== Instructions to follow ==
Some of the lines below need repeating. Reproduce exactly those between the lines holding "by the nickel" and "amorphous silicon, with", inclusive.

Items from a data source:
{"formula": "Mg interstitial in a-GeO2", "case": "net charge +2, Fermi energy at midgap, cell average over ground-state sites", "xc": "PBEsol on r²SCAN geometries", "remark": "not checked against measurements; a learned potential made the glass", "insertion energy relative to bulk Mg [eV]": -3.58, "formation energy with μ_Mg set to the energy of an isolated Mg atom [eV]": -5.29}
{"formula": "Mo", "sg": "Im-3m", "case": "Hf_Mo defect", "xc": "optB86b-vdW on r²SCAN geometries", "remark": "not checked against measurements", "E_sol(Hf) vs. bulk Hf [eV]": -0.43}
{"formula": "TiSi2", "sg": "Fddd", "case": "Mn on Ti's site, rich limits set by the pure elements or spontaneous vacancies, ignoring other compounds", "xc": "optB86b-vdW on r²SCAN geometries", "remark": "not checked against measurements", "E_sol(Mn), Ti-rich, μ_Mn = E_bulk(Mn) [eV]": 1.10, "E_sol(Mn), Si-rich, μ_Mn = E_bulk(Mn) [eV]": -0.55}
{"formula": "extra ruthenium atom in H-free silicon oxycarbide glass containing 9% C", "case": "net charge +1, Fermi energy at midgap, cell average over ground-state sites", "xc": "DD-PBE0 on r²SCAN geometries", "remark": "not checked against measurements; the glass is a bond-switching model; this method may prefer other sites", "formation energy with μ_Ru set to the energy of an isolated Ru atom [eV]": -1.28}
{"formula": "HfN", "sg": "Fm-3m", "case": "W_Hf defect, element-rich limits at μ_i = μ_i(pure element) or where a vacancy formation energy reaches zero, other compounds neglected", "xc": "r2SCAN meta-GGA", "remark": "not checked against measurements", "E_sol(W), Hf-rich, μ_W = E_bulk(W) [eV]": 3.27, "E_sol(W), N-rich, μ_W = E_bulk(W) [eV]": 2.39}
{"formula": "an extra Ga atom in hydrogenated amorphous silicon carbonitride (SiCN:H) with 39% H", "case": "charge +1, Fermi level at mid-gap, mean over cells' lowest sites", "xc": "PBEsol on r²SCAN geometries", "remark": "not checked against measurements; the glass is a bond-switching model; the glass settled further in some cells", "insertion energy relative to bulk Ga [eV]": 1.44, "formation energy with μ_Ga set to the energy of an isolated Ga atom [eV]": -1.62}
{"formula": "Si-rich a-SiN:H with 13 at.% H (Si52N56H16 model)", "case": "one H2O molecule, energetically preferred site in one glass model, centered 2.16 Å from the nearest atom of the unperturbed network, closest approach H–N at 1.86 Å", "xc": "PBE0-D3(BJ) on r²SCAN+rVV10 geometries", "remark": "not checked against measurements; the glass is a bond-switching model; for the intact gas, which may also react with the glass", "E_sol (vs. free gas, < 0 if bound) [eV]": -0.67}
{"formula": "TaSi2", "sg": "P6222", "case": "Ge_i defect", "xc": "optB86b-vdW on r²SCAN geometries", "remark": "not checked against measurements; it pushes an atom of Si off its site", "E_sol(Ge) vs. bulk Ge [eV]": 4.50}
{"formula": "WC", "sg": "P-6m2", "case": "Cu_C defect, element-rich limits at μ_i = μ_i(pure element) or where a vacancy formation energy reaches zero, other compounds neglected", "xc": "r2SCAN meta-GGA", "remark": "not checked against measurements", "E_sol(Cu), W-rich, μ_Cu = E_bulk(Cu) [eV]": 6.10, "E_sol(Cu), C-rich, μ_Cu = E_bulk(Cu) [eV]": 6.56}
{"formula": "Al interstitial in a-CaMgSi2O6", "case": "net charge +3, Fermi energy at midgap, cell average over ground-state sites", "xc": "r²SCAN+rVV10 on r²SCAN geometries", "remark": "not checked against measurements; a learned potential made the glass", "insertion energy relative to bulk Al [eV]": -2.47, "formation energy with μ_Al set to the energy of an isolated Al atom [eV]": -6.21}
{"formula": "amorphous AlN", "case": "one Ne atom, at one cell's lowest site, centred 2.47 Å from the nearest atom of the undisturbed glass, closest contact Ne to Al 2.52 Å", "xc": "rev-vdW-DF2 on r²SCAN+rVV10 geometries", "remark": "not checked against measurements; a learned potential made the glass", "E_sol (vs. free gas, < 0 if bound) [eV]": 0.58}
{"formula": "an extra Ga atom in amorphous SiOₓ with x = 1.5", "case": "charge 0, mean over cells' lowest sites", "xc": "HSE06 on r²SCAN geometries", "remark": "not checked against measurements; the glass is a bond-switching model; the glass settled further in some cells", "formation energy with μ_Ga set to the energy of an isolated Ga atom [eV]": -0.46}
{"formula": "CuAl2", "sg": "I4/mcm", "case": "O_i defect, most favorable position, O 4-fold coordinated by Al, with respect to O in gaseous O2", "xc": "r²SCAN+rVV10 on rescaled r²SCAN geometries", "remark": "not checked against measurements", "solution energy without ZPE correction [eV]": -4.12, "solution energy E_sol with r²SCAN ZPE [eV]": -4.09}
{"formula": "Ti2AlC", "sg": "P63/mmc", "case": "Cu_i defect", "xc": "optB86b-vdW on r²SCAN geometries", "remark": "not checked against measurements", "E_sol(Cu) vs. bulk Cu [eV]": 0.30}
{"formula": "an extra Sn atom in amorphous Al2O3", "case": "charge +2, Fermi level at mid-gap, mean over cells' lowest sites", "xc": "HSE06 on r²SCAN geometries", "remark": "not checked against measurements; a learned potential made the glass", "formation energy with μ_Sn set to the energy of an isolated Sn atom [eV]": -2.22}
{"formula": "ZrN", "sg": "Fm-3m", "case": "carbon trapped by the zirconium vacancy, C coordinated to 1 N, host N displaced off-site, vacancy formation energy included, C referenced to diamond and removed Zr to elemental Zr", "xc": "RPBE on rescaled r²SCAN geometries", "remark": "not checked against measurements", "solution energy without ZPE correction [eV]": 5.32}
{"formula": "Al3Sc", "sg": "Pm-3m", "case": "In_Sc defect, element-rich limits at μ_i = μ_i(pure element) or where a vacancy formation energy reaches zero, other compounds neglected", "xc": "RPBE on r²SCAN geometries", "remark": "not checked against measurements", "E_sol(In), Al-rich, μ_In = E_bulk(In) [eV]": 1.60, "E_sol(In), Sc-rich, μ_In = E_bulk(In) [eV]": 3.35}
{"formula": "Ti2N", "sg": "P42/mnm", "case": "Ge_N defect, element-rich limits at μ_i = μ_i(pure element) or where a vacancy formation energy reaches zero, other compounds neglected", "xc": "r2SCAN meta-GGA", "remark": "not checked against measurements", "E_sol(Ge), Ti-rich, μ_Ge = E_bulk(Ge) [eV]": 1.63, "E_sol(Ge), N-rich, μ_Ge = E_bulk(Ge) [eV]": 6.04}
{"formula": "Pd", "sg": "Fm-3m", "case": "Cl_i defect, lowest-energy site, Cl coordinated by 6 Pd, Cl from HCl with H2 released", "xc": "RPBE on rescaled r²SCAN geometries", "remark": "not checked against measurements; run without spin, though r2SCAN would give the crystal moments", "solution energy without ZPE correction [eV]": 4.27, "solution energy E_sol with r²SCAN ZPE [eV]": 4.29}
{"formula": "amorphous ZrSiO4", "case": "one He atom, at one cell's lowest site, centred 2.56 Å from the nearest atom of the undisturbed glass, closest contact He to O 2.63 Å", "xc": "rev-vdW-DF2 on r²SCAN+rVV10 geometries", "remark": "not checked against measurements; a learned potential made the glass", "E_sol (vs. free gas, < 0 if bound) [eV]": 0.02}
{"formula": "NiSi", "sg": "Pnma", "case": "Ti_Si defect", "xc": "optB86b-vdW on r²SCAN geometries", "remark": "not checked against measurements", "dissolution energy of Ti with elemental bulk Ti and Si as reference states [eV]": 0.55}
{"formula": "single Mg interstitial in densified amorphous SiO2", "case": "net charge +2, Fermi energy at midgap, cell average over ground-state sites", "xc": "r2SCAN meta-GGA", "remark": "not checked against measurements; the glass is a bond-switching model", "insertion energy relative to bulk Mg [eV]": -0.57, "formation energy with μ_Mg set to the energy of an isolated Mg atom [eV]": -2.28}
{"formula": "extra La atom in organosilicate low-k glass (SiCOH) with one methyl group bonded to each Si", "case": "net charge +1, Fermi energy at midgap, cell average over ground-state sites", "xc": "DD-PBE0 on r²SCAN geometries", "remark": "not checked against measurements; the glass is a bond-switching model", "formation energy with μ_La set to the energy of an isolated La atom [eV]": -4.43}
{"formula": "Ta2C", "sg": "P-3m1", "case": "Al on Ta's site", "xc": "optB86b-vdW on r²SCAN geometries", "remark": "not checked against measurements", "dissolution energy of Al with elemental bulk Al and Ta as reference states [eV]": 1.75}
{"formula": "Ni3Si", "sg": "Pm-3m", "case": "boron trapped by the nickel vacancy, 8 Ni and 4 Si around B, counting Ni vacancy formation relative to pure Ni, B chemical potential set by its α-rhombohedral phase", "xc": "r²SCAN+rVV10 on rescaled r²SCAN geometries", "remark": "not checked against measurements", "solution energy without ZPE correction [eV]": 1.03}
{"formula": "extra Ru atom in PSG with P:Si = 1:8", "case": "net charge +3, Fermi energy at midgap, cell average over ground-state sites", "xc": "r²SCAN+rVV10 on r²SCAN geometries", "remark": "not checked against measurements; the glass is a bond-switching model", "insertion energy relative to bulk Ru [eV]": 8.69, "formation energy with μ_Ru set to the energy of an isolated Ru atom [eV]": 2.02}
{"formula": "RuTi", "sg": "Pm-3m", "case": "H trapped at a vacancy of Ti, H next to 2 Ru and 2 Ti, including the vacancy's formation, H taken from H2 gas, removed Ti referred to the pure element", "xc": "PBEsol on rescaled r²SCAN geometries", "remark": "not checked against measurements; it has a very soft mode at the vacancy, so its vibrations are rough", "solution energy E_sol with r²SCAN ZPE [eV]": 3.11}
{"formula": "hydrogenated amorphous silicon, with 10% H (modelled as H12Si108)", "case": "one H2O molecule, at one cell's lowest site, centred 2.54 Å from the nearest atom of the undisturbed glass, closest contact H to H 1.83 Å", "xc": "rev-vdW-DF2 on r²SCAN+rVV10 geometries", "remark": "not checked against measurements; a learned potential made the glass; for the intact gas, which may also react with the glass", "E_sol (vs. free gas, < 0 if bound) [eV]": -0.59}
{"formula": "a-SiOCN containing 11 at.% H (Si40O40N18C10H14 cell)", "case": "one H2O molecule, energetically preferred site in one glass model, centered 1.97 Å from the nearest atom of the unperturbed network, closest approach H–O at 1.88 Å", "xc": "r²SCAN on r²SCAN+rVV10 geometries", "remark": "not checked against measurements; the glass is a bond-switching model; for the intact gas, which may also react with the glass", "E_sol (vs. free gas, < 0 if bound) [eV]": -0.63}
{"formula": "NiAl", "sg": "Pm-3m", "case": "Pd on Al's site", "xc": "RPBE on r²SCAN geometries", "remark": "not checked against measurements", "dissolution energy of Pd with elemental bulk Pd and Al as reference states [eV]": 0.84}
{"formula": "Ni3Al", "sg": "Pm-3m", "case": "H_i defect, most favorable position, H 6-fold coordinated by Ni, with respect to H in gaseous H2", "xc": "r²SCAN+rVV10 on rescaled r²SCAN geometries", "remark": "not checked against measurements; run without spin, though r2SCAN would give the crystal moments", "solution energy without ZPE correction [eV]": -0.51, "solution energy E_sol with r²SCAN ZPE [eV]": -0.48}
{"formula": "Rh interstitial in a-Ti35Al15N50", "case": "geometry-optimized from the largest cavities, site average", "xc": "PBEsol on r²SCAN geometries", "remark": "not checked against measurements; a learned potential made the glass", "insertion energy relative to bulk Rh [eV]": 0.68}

== Solution for this exercise ==
{"formula": "Ni3Si", "sg": "Pm-3m", "case": "boron trapped by the nickel vacancy, 8 Ni and 4 Si around B, counting Ni vacancy formation relative to pure Ni, B chemical potential set by its α-rhombohedral phase", "xc": "r²SCAN+rVV10 on rescaled r²SCAN geometries", "remark": "not checked against measurements", "solution energy without ZPE correction [eV]": 1.03}
{"formula": "extra Ru atom in PSG with P:Si = 1:8", "case": "net charge +3, Fermi energy at midgap, cell average over ground-state sites", "xc": "r²SCAN+rVV10 on r²SCAN geometries", "remark": "not checked against measurements; the glass is a bond-switching model", "insertion energy relative to bulk Ru [eV]": 8.69, "formation energy with μ_Ru set to the energy of an isolated Ru atom [eV]": 2.02}
{"formula": "RuTi", "sg": "Pm-3m", "case": "H trapped at a vacancy of Ti, H next to 2 Ru and 2 Ti, including the vacancy's formation, H taken from H2 gas, removed Ti referred to the pure element", "xc": "PBEsol on rescaled r²SCAN geometries", "remark": "not checked against measurements; it has a very soft mode at the vacancy, so its vibrations are rough", "solution energy E_sol with r²SCAN ZPE [eV]": 3.11}
{"formula": "hydrogenated amorphous silicon, with 10% H (modelled as H12Si108)", "case": "one H2O molecule, at one cell's lowest site, centred 2.54 Å from the nearest atom of the undisturbed glass, closest contact H to H 1.83 Å", "xc": "rev-vdW-DF2 on r²SCAN+rVV10 geometries", "remark": "not checked against measurements; a learned potential made the glass; for the intact gas, which may also react with the glass", "E_sol (vs. free gas, < 0 if bound) [eV]": -0.59}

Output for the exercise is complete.